▸ Problem requirements
Give only the number of lines in these records that contain the word "rhombohedral".

##### Source records

PBEsol run on trigonal VTi2Si2C5 (P3m1, no. 156), -1.5% isotropic strain within the (11-20) plane finished: out-of-plane strain ε⊥ for the (11-20) orientation = 1.324 %
r2SCAN run on rhombohedral TiSn3S8 (R-3m, no. 166), -2% isotropic strain within the (11-20) plane finished: out-of-plane strain ε⊥ for the (11-20) orientation = 1.258 %
r2SCAN run on hexagonal IrCu11 (P-62m, no. 189), +3% isotropic strain within the (11-20) plane finished: out-of-plane strain ε⊥ for the (11-20) orientation = -2.965 %
r2SCAN run on hexagonal MgAu2Ga (P6_3/mmc, no. 194), +1.5% isotropic strain within the (11-20) plane finished: out-of-plane strain ε⊥ for the (11-20) orientation = -1.454 %
r2SCAN run on hexagonal WNi3 (P6_3/mmc, no. 194), +2.4% isotropic strain within the (11-20) plane finished: out-of-plane strain ε⊥ for the (11-20) orientation = -1.779 %
r2SCAN run on NiCr2SnO6 (R3), +0.75% biaxial strain in the (11-20) plane finished: out-of-plane strain ε⊥ for the (11-20) orientation = -0.638 %
PBEsol run on Pr2O2S (P-3m1), +1% biaxial strain in the (11-20) plane finished: out-of-plane strain ε⊥ for the (11-20) orientation = -0.761 %
r2SCAN run on h-zirconium ruthenium phosphide, +1% isotropic strain within the (11-20) plane finished: out-of-plane strain ε⊥ for the (11-20) orientation = -0.852 %
r2SCAN run on hexagonal Ba3Mg3In2Ga (P-62m, no. 189), +1% isotropic strain within the (11-20) plane finished: out-of-plane strain ε⊥ for the (11-20) orientation = -0.994 %
r2SCAN run on Sn5Pb4Si3 (P3m1), -1.5% biaxial strain in the (11-20) plane finished: out-of-plane strain ε⊥ for the (11-20) orientation = 1.136 %
PBEsol run on trigonal silicon carbide (P3m1, no. 156), -1% isotropic strain within the (11-20) plane finished: out-of-plane strain ε⊥ for the (11-20) orientation = 0.356 %
r2SCAN run on rhombohedral Sc2SbSe (R-3m, no. 166), -1.2% isotropic strain within the (11-20) plane finished: out-of-plane strain ε⊥ for the (11-20) orientation = 0.880 %
HSE06 run on α-rhombohedral boron, +2.4% isotropic strain within the (11-20) plane finished: out-of-plane strain ε⊥ for the (11-20) orientation = -0.616 %
r2SCAN run on hexagonal tungsten carbide (P-6m2, no. 187), +0.75% isotropic strain within the (11-20) plane finished: out-of-plane strain ε⊥ for the (11-20) orientation = -0.411 %
HSE06+D3 run on trigonal sulphur (P3_221, no. 154), +3% isotropic strain within the (11-20) plane finished: out-of-plane strain ε⊥ for the (11-20) orientation = -1.478 %
HSE06 run on trigonal MgCd3Zn2S6 (P3m1, no. 156), -2% isotropic strain within the (11-20) plane finished: out-of-plane strain ε⊥ for the (11-20) orientation = 2.195 %
HSE06 run on SnCd3STe3 (P3m1), +0.8% biaxial strain in the (11-20) plane finished: out-of-plane strain ε⊥ for the (11-20) orientation = -0.798 %
HSE06 run on 8H-zinc sulphide (P6_3mc, no. 186), +1.2% isotropic strain within the (11-20) plane finished: out-of-plane strain ε⊥ for the (11-20) orientation = -0.858 %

##########

▸ Answer
3